* _Task objective_
Nothing but the lines from the one with "B2 0.22373 -0.05144 0.12811" down to the one with "O3 -0.01198 0.00100 0.00568" should be returned, exactly and with both ends included, from the material below.

Segment Start: Information provided

O5 0.00420 0.00089 0.00514
O6 -0.00313 0.00494 -0.00169
O7 0.00083 -0.00900 0.00174
O8 0.00062 -0.00712 0.00251
O9 -0.00311 -0.01317 -0.00389
O10 0.00523 -0.00789 0.01216
O11 -0.00222 -0.00817 0.00145
O12 0.00613 -0.02068 0.00713
K1 -0.00186 0.00086 0.00468
K2 0.00140 -0.00727 0.00721
K3 0.00570 -0.00774 -0.00124
K4 -0.00369 -0.00488 -0.00085
K5 -0.00212 0.00390 0.00346
K6 -0.00068 0.00393 -0.00147
Cr1 0.02035 -0.04304 0.01692
Cr2 0.00588 0.01916 -0.00856

O1 moved by -0.00501 0.01414 -0.00001
B1 0.00148 0.00462 0.00155
B2 0.03521 0.14096 0.01360
B3 -0.00689 -0.01663 -0.00395
B4 0.00144 -0.01193 0.00165
O1 -0.04941 -0.25742 0.04241
O2 0.00657 -0.03229 -0.00317
O3 0.00031 -0.01201 0.00344
O4 0.04486 0.07675 -0.01911
O5 0.00322 0.00068 -0.00144
O6 -0.00148 0.00471 -0.00364
O7 0.00165 0.00910 -0.00340
O8 -0.00093 0.00814 -0.00114
O9 0.00396 0.01358 0.00487
O10 -0.00449 0.00747 -0.01135
O11 0.00191 0.00722 -0.00013
O12 -0.00388 0.02109 -0.00909
K1 -0.00082 0.00179 -0.00037
K2 0.00060 0.00701 -0.00624
K3 -0.00309 0.00750 0.00192
K4 0.00281 0.00387 -0.00071
K5 -0.00048 -0.00642 0.00075
K6 -0.00024 -0.00294 -0.00011
Cr1 -0.02370 0.04400 -0.01706
Cr2 -0.00862 -0.01884 0.01073

O2 moved by 0.01500 0.00000 0.00004
B1 0.00263 0.00459 0.00209
B2 0.22373 -0.05144 0.12811
B3 0.00219 -0.00590 -0.00369
B4 -0.00163 0.00036 0.00025
O1 0.07972 0.02702 0.05764
O2 -0.37530 0.01504 -0.20946
O3 0.00851 -0.00272 -0.00773
O4 -0.00719 -0.02576 0.02265
O5 0.00162 0.00217 -0.00135
O6 -0.00127 0.00495 0.00098
O7 0.00122 -0.00019 -0.00038
O8 0.00012 -0.00086 0.00009
O9 -0.00109 0.00493 0.00163
O10 -0.00420 -0.00172 -0.00223
O11 0.00423 0.01012 0.00072
O12 -0.00468 0.00156 0.00173
K1 -0.00041 0.00192 0.00208
K2 0.00235 0.00046 0.00238
K3 0.00880 0.00655 -0.00210
K4 0.00096 -0.00311 -0.00294
K5 -0.00210 -0.00105 0.00220
K6 -0.00005 -0.00187 -0.00148
Cr1 0.05839 0.01360 0.01019
Cr2 0.00347 0.00137 -0.00137

O2 moved by -0.01500 0.00000 -0.00004
B1 -0.00088 -0.00623 -0.00429
B2 -0.21070 0.04674 -0.11603
B3 -0.00189 0.00418 0.00310
B4 0.00184 0.00136 -0.00083
O1 -0.08255 -0.03554 -0.06092
O2 0.36930 -0.01354 0.19733
O3 -0.01198 0.00100 0.00568
O4 0.00304 0.02771 -0.02476
O5 0.00583 -0.00069 0.00507
O6 -0.00335 0.00463 -0.00637
O7 0.00128 0.00034 -0.00132
O8 -0.00044 0.00192 0.00129
O9 0.00192 -0.00458 -0.00067
O10 0.00501 0.00132 0.00320
O11 -0.00461 -0.01101 0.00064
O12 0.00711 -0.00177 -0.00340
K1 -0.00218 0.00059 0.00217
K2 -0.00032 -0.00080 -0.00166
K3 -0.00761 -0.00676 0.00325
K4 -0.00219 0.00243 0.00159
K5 -0.00049 -0.00148 0.00200
K6 -0.00088 0.00289 -0.00010
Cr1 -0.05902 -0.01165 -0.00862
Cr2 -0.00625 -0.00104 0.00368

O2 moved by -0.00628 0.00000 0.01362
B1 0.00240 -0.01022 -0.00828
B2 0.01489 -0.02288 0.11967
B3 -0.00275 0.00381 0.00374
B4 -0.00073 0.00623 -0.00291
O1 0.02938 0.00022 -0.01781
O2 -0.02560 0.07255 -0.16737
O3 -0.01472 0.00005 0.00591
O4 0.02755 -0.02903 0.00910
O5 0.00168 0.00156 0.00999
O6 -0.00195 0.00761 -0.00237
O7 0.00137 -0.00267 0.00028
O8 -0.00057 -0.00174 0.00337
O9 0.00106 -0.00526 -0.00155
O10 0.00097 -0.00744 0.00627
O11 -0.00503 -0.00979 -0.00449
O12 0.00699 -0.00144 -0.00584
K1 -0.00190 0.00031 -0.00118
K2 0.00452 -0.00115 0.01115
K3 -0.00740 -0.00469 0.00533
K4 -0.00458 0.00236 0.00353
K5 -0.00100 -0.00008 0.00371
K6 -0.00118 -0.00048 -0.00191
Cr1 -0.02558 -0.00511 0.03682
Cr2 0.00218 0.00727 -0.00515

O2 moved by 0.00628 0.00000 -0.01362
B1 -0.00076 0.00869 0.00607
B2 -0.01123 0.02389 -0.12198
B3 0.00298 -0.00555 -0.00433
B4 0.00096 -0.00453 0.00233
O1 -0.03468 -0.01006 0.01177
O2 0.03102 -0.07475 0.17370
O3 0.01156 -0.00176 -0.00797
O4 -0.03081 0.03076 -0.01152
O5 0.00579 -0.00015 -0.00631
O6 -0.00262 0.00195 -0.00299
O7 0.00112 0.00283 -0.00198
O8 0.00025 0.00279 -0.00200
O9 -0.00023 0.00566 0.00250
O10 -0.00016 0.00716 -0.00536
O11 0.00469 0.00882 0.00596
O12 -0.00451 0.00133 0.00416
K1 -0.00073 0.00216 0.00540
K2 -0.00289 0.00078 -0.01104
K3 0.00907 0.00481 -0.00442
K4 0.00343 -0.00310 -0.00498
K5 -0.00159 -0.00246 0.00049
K6 0.00027 0.00151 0.00031
Cr1 0.02404 0.00616 -0.03522
Cr2 -0.00499 -0.00692 0.00745

O2 moved by 0.00501 -0.01414 0.00001
B1 -0.00064 -0.00784 -0.00262
B2 0.11472 -0.11864 0.08367
B3 0.00133 0.01161 0.00514
B4 -0.00276 0.01041 -0.00297
O1 -0.00274 0.02762 0.00350
O2 -0.13727 0.18291 -0.15251
O3 0.00206 0.01103 -0.00003
O4 0.03084 -0.04405 0.05868
O5 0.00436 0.00281 0.00225
O6 -0.00452 0.00588 -0.00002
O7 0.00154 -0.00685 0.00123
O8 0.00004 -0.00754 0.00159
O9 -0.00257 -0.01137 -0.00321
O10 0.00131 -0.00802 0.00662
O11 -0.00845 -0.01264 0.00096
O12 -0.00433 -0.00993 -0.00260
K1 -0.00038 0.00225 0.00251
K2 0.00054 -0.00515 0.00089
K3 -0.00370 -0.00476 0.00176
K4 0.00385 -0.00823 -0.00321
K5 -0.00278 0.00540 0.00319
K6 -0.00014 0.00546 -0.00032
Cr1 0.00183 -0.03824 0.00109
Cr2 0.00785 0.01790 -0.00558

O2 moved by -0.00501 0.01414 -0.00001
B1 0.00238 0.00613 0.00043
B2 -0.10636 0.11944 -0.07874
B3 -0.00115 -0.01337 -0.00572
B4 0.00299 -0.00870 0.00238
O1 -0.00305 -0.03743 -0.00931
O2 0.13772 -0.18472 0.14833
O3 -0.00565 -0.01286 -0.00190
O4 -0.03370 0.04507 -0.05914
O5 0.00308 -0.00127 0.00139
O6 -0.00010 0.00375 -0.00528
O7 0.00094 0.00698 -0.00293
O8 -0.00038 0.00859 -0.00021
O9 0.00341 0.01180 0.00417
O10 -0.00047 0.00770 -0.00574
O11 0.00822 0.01167 0.00045
O12 0.00697 0.00998 0.00091
K1 -0.00223 0.00029 0.00172
K2 0.00153 0.00477 0.00010
K3 0.00574 0.00516 -0.00089
K4 -0.00526 0.00773 0.00199
K5 0.00016 -0.00792 0.00102
K6 -0.00077 -0.00445 -0.00126
Cr1 -0.00353 0.03920 0.00045
Cr2 -0.01050 -0.01753 0.00780

O3 moved by 0.01500 0.00000 0.00004
B1 0.08972 0.02427 0.00795
B2 0.00470 -0.00128 0.00472
B3 0.00422 0.00185 -0.00161
B4 -0.00032 0.00485 -0.00198
O1 -0.00499 -0.00357 -0.00840
O2 0.01388 -0.00124 -0.00772
O3 -0.13543 0.01349 0.00507
O4 -0.00296 0.00204 -0.00304
O5 -0.00119 0.03695 0.03154
O6 -0.00919 -0.04288 -0.01409
O7 0.00234 -0.00185 -0.00117
O8 -0.00162 0.00034 0.00032
O9 -0.00134 -0.00227 -0.00018
O10 0.00679 -0.00854 0.00375
O11 -0.00594 -0.00080 0.00338
O12 -0.00047 -0.00648 -0.00525
K1 0.00094 0.00413 0.00088
K2 -0.00674 -0.00164 -0.00007
K3 0.00047 0.00144 -0.00348
K4 -0.00145 -0.00208 -0.00371
K5 -0.00111 -0.00078 0.00158
K6 -0.00231 0.00068 -0.00062
Cr1 0.04525 -0.01493 -0.01725
Cr2 0.00676 -0.00167 0.00939

O3 moved by -0.01500 0.00000 -0.00004
B1 -0.08684 -0.02271 -0.00860
B2 -0.00307 0.00302 -0.00698
B3 -0.00402 -0.00367 0.00101
B4 0.00056 -0.00324 0.00144
O1 0.00045 -0.00606 0.00298
O2 -0.00664 -0.00031 0.01172
O3 0.13142 -0.02049 -0.01035
O4 -0.00057 -0.00032 0.00114
O5 0.00908 -0.03545 -0.02805
O6 0.00417 0.05247 0.00896
O7 0.00013 0.00207 -0.00054
O8 0.00129 0.00075 0.00105
O9 0.00218 0.00272 0.00117
O10 -0.00605 0.00841 -0.00289
O11 0.00563 -0.00014 -0.00200
O12 0.00297 0.00649 0.00361
K1 -0.00355 -0.00154 0.00328
K2 0.00920 0.00127 0.00088
K3 0.00160 -0.00112 0.00445
K4 0.00055 0.00105 0.00212
K5 -0.00150 -0.00176 0.00264
K6 0.00140 0.00034 -0.00095
Cr1 -0.04892 0.01636 0.02123
Cr2 -0.00947 0.00188 -0.00732

O3 moved by -0.00628 0.00000 0.01362
B1 -0.03165 0.10367 0.11750
B2 0.00438 0.01300 -0.01068
B3 -0.00569 -0.00979 -0.00123
B4 0.00214 -0.00482 0.00044
O1 -0.01142 -0.00463 0.02234
O2 -0.00683 -0.00364 0.01010
O3 0.06387 -0.20864 -0.18374
O4 -0.00320 -0.00637 0.00546
O5 0.02724 0.03481 0.00985
O6 -0.00368 0.04406 -0.01399
O7 -0.00037 0.00336 -0.00083
O8 -0.00142 0.00417 0.00181
O9 0.00357 0.00717 0.00501
O10 -0.00158 0.00247 -0.00715
O11 0.00465 0.00637 -0.00078
O12 -0.00196 0.01555 0.00637
K1 -0.00368 -0.00554 0.00633
K2 0.00407 0.00226 0.00291
K3 -0.00122 0.00215 -0.00032
K4 -0.00238 -0.00053 -0.00438
K5 -0.00123 -0.00224 0.00311
K6 -0.00006 -0.00067 0.00060
Cr1 -0.03691 0.01477 0.04303
Cr2 0.00336 -0.00694 -0.01173

O3 moved by 0.00628 0.00000 -0.01362
B1 0.03216 -0.10827 -0.11907
B2 -0.00263 -0.01116 0.00853
B3 0.00584 0.00790 0.00063
B4 -0.00189 0.00646 -0.00101
O1 0.00662 -0.00487 -0.02704
O2 0.01398 0.00210 -0.00631
O3 -0.06285 0.20573 0.17712
O4 -0.00036 0.00801 -0.00734
O5 -0.02006 -0.03328 -0.00568
O6 -0.00124 -0.03409 0.00937
O7 0.00288 -0.00315 -0.00087
O8 0.00106 -0.00306 -0.00042
O9 -0.00269 -0.00667 -0.00397
O10 0.00243 -0.00287 0.00804
O11 -0.00490 -0.00728 0.00215
O12 0.00445 -0.01538 -0.00799
K1 0.00119 0.00843 -0.00228
K2 -0.00190 -0.00261 -0.00211
K3 0.00329 -0.00183 0.00133
K4 0.00149 -0.00050 0.00283
K5 -0.00138 -0.00030 0.00111
K6 -0.00085 0.00167 -0.00217
Cr1 0.03143 -0.01218 -0.03862
Cr2 -0.00607 0.00718 0.01377

O3 moved by 0.00501 -0.01414 0.00001
B1 0.00929 -0.34766 -0.12979
B2 -0.00017 -0.01683 0.00399
B3 0.00653 0.01916 0.00416
B4 -0.00159 0.01943 -0.00691
O1 -0.00160 0.00717 -0.01203
O2 0.00892 0.01158 -0.00162
O3 -0.05925 0.54602 0.21615
O4 -0.00103 0.01081 -0.00862
O5 -0.02317 -0.02241 -0.03079
O6 0.02983 -0.10111 -0.03372
O7 0.00060 -0.01489 0.00014
O8 0.00279 -0.01218 0.00149
O9 -0.00465 -0.01723 -0.00880
O10 0.01235 -0.01759 0.00912
O11 -0.00089 -0.01516 -0.00468
O12 0.00572 -0.01950 -0.01146
K1 -0.00301 -0.00749 0.00694
K2 -0.00243 -0.01013 -0.00029
K3 0.00011 -0.00400 -0.00207
K4 -0.00068 -0.00157 0.00026
K5 -0.00090 0.00453 0.00020
K6 -0.00244 0.00630 -0.00183
Cr1 0.02470 -0.04017 -0.01350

Segment End: Information provided

* _Answer box_
B2 0.22373 -0.05144 0.12811
B3 0.00219 -0.00590 -0.00369
B4 -0.00163 0.00036 0.00025
O1 0.07972 0.02702 0.05764
O2 -0.37530 0.01504 -0.20946
O3 0.00851 -0.00272 -0.00773
O4 -0.00719 -0.02576 0.02265
O5 0.00162 0.00217 -0.00135
O6 -0.00127 0.00495 0.00098
O7 0.00122 -0.00019 -0.00038
O8 0.00012 -0.00086 0.00009
O9 -0.00109 0.00493 0.00163
O10 -0.00420 -0.00172 -0.00223
O11 0.00423 0.01012 0.00072
O12 -0.00468 0.00156 0.00173
K1 -0.00041 0.00192 0.00208
K2 0.00235 0.00046 0.00238
K3 0.00880 0.00655 -0.00210
K4 0.00096 -0.00311 -0.00294
K5 -0.00210 -0.00105 0.00220
K6 -0.00005 -0.00187 -0.00148
Cr1 0.05839 0.01360 0.01019
Cr2 0.00347 0.00137 -0.00137

O2 moved by -0.01500 0.00000 -0.00004
B1 -0.00088 -0.00623 -0.00429
B2 -0.21070 0.04674 -0.11603
B3 -0.00189 0.00418 0.00310
B4 0.00184 0.00136 -0.00083
O1 -0.08255 -0.03554 -0.06092
O2 0.36930 -0.01354 0.19733
O3 -0.01198 0.00100 0.00568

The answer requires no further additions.